> **Your instructions**
Begin at the line containing "S -2.961 3.542 16.803" in the entries below and end at the line containing "S -5.962 3.542 21.066"; transcribe that range exactly and nothing outside it.

> **Collected data entries**

Relaxed structures: Fm-3m K2S(111) on Fm-3m Rb2Te(111)

4 cells of K2S(111) on 3 of Rb2Te(111), with [1-10] along [1-21]; the film is strained by −0.2% and −0.2% in the plane and +0.2% along its normal. The learned potential PET-MAD placed the film on the substrate, for up to three pairs of terminations. DFT then relaxed up to 6 Å on each side of the interface, with the rest of the substrate held and the rest of the film rigid, and the same atoms of each slab alone.

The interface (40 K, 24 Rb, 20 S and 12 Te atoms), relaxed in r2SCAN+rVV10:
96
Lattice="0 10.3962 0 -9.0034 -5.1981 0 0 0 51.84" pbc="T T F"
Rb -3.003 -1.728 6.671
Rb -6.004 3.47 6.671
Rb -0.002 3.47 6.671
Te -6.004 0.004 7.853
Te -0.002 0.004 7.853
Te -3.003 5.203 7.853
Rb -5.998 -3.458 9.12
Rb -8.999 1.74 9.12
Rb -2.997 1.74 9.12
Rb -6.002 0 11.555
Rb 0 0 11.555
Rb -3.001 5.198 11.555
Te -6.002 -3.465 12.78
Te -3.001 1.733 12.78
Te 0 6.931 12.78
Rb -3.001 -1.733 14.005
Rb -6.002 3.465 14.005
Rb 0 3.465 14.005
Rb -6.002 -3.465 16.456
Rb -3.001 1.733 16.456
Rb 0 6.931 16.456
Te -3.001 -1.733 17.681
Te -6.002 3.465 17.681
Te 0 3.465 17.681
Rb -6.002 0 18.906
Rb 0 0 18.906
Rb -3.001 5.198 18.906
Rb -2.994 -1.728 21.26
Rb -8.989 -1.734 21.365
Rb -5.999 3.472 21.396
Te -5.998 0.057 22.561
Te -8.952 5.185 22.57
Te -3.03 5.168 22.554
Rb -5.829 -3.245 23.805
Rb -2.885 1.53 23.791
Rb -0.244 6.948 23.78
K -7.003 0.757 25.976
K -3.056 3.996 25.983
K -7.868 5.787 25.98
K -2.966 -1.67 26.077
S -5.959 -1.933 27.036
S -1.703 1.047 27.041
S -1.255 6.258 27.03
S -5.973 3.524 27.136
K -8.968 -1.673 28.069
K -4.522 0.944 28.226
K -8.933 3.552 28.222
K -4.462 6.071 28.219
K -5.981 -1.697 30.256
K -1.484 0.96 30.259
K -5.967 3.532 30.317
K -1.435 6.131 30.256
S -8.969 -1.667 31.351
S -4.467 0.932 31.351
S -8.969 3.531 31.351
S -4.467 6.13 31.351
K -7.468 -4.266 32.416
K -2.966 -1.667 32.416
K -7.468 0.932 32.416
K -2.966 3.531 32.416
K -8.969 -1.667 34.548
K -4.467 0.932 34.548
K -8.969 3.531 34.548
K -4.467 6.13 34.548
S -7.468 -4.266 35.614
S -2.966 -1.667 35.614
S -7.468 0.932 35.614
S -2.966 3.531 35.614
K -5.967 -1.667 36.679
K -1.466 0.932 36.679
K -5.967 3.531 36.679
K -1.466 6.13 36.679
K -7.468 -4.266 38.811
K -2.966 -1.667 38.811
K -7.468 0.932 38.811
K -2.966 3.531 38.811
S -5.967 -1.667 39.877
S -1.466 0.932 39.877
S -5.967 3.531 39.877
S -1.466 6.13 39.877
K -8.972 -1.669 40.921
K -4.47 0.93 40.921
K -8.972 3.529 40.921
K -4.47 6.128 40.921
K -5.956 -1.659 43.041
K -1.454 0.94 43.041
K -5.956 3.539 43.041
K -1.454 6.138 43.041
S -8.962 -1.66 44.122
S -4.461 0.939 44.122
S -8.962 3.538 44.122
S -4.461 6.137 44.122
K -7.465 -4.262 45.183
K -2.963 -1.663 45.183
K -7.465 0.936 45.183
K -2.963 3.535 45.183

The strained slab of Fm-3m K2S(111) alone (40 K and 20 S atoms), relaxed in r2SCAN+rVV10:
60
Lattice="0 10.3962 0 -9.0034 -5.1981 0 0 0 33.6" pbc="T T F"
K -7.466 -4.254 7.228
K -2.964 -1.655 7.228
K -7.466 0.944 7.228
K -2.964 3.543 7.228
S -5.965 -1.658 8.293
S -1.463 0.941 8.293
S -5.965 3.54 8.293
S -1.463 6.139 8.293
K -8.966 -1.657 9.376
K -4.464 0.942 9.376
K -8.966 3.541 9.376
K -4.464 6.14 9.376
K -5.963 -1.657 11.493
K -1.461 0.943 11.493
K -5.963 3.542 11.493
K -1.461 6.141 11.493
S -8.963 -1.656 12.54
S -4.462 0.943 12.54
S -8.963 3.542 12.54
S -4.462 6.141 12.54
K -7.463 -4.255 13.606
K -2.961 -1.656 13.606
K -7.463 0.943 13.606
K -2.961 3.542 13.606
K -8.963 -1.656 15.737
K -4.462 0.943 15.737
K -8.963 3.542 15.737
K -4.462 6.141 15.737
S -7.463 -4.255 16.803
S -2.961 -1.656 16.803
S -7.463 0.943 16.803
S -2.961 3.542 16.803
K -5.962 -1.656 17.869
K -1.461 0.943 17.869
K -5.962 3.542 17.869
K -1.461 6.141 17.869
K -7.463 -4.255 20
K -2.961 -1.656 20
K -7.463 0.943 20
K -2.961 3.542 20
S -5.962 -1.656 21.066
S -1.461 0.943 21.066
S -5.962 3.542 21.066
S -1.461 6.141 21.066
K -8.967 -1.658 22.11
K -4.465 0.941 22.11
K -8.967 3.54 22.11
K -4.465 6.139 22.11
K -5.951 -1.648 24.23
K -1.449 0.951 24.23
K -5.951 3.551 24.23
K -1.449 6.15 24.23
S -8.957 -1.649 25.311
S -4.456 0.95 25.311
S -8.957 3.549 25.311
S -4.456 6.148 25.311
K -7.46 -4.25 26.372
K -2.958 -1.651 26.372
K -7.46 0.948 26.372
K -2.958 3.547 26.372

> **Problem solution**
S -2.961 3.542 16.803
K -5.962 -1.656 17.869
K -1.461 0.943 17.869
K -5.962 3.542 17.869
K -1.461 6.141 17.869
K -7.463 -4.255 20
K -2.961 -1.656 20
K -7.463 0.943 20
K -2.961 3.542 20
S -5.962 -1.656 21.066
S -1.461 0.943 21.066
S -5.962 3.542 21.066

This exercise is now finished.